* _Aim of the exercise_:
The response should consist of the records, reproduced exactly.

##### Dataset excerpts

Computed values

Formula, Space group, System, Functional, Result
LiBeSb, P6_3mc, -, HSE06 with spin-orbit coupling where it matters, electron effective mass m* 0.35 m_0
KNaC6Cl, R3m, without spin polarization, r2SCAN+rVV10, D_calc 2.16 g cm⁻³; cohesive energy per atom 6.01 eV/atom; total DOS at the Fermi energy 0.22 per eV per atom
MgZnGeTe3, R3m, -, HSE06 hybrid DFT, calculated direct band gap 2.25 eV
Li8GeO6, Cm, -, HSE06 hybrid DFT, calculated direct band gap 5.43 eV; D_calc 2.63 g cm⁻³; energy relative to competing phases 40 meV per atom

##########

* _Result of the task_:
Computed values

Formula, Space group, System, Functional, Result
LiBeSb, P6_3mc, -, HSE06 with spin-orbit coupling where it matters, electron effective mass m* 0.35 m_0
KNaC6Cl, R3m, without spin polarization, r2SCAN+rVV10, D_calc 2.16 g cm⁻³; cohesive energy per atom 6.01 eV/atom; total DOS at the Fermi energy 0.22 per eV per atom
MgZnGeTe3, R3m, -, HSE06 hybrid DFT, calculated direct band gap 2.25 eV
Li8GeO6, Cm, -, HSE06 hybrid DFT, calculated direct band gap 5.43 eV; D_calc 2.63 g cm⁻³; energy relative to competing phases 40 meV per atom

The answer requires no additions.